- **ABOUT THIS EXERCISE**:
For each line of the material, write out an exact copy.

─── RECORDED INFORMATION ───

| crystal | space group | functional | D_calc [g cm⁻³] | signed distance to the hull of all other phases (positive above) [meV per atom] |
|---|---|---|---|---|
| RbAsS2 | Cc | rev-vdW-DF2 | 3.00 | 30 |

───

- **SOLVED EXERCISE**:
| crystal | space group | functional | D_calc [g cm⁻³] | signed distance to the hull of all other phases (positive above) [meV per atom] |
|---|---|---|---|---|
| RbAsS2 | Cc | rev-vdW-DF2 | 3.00 | 30 |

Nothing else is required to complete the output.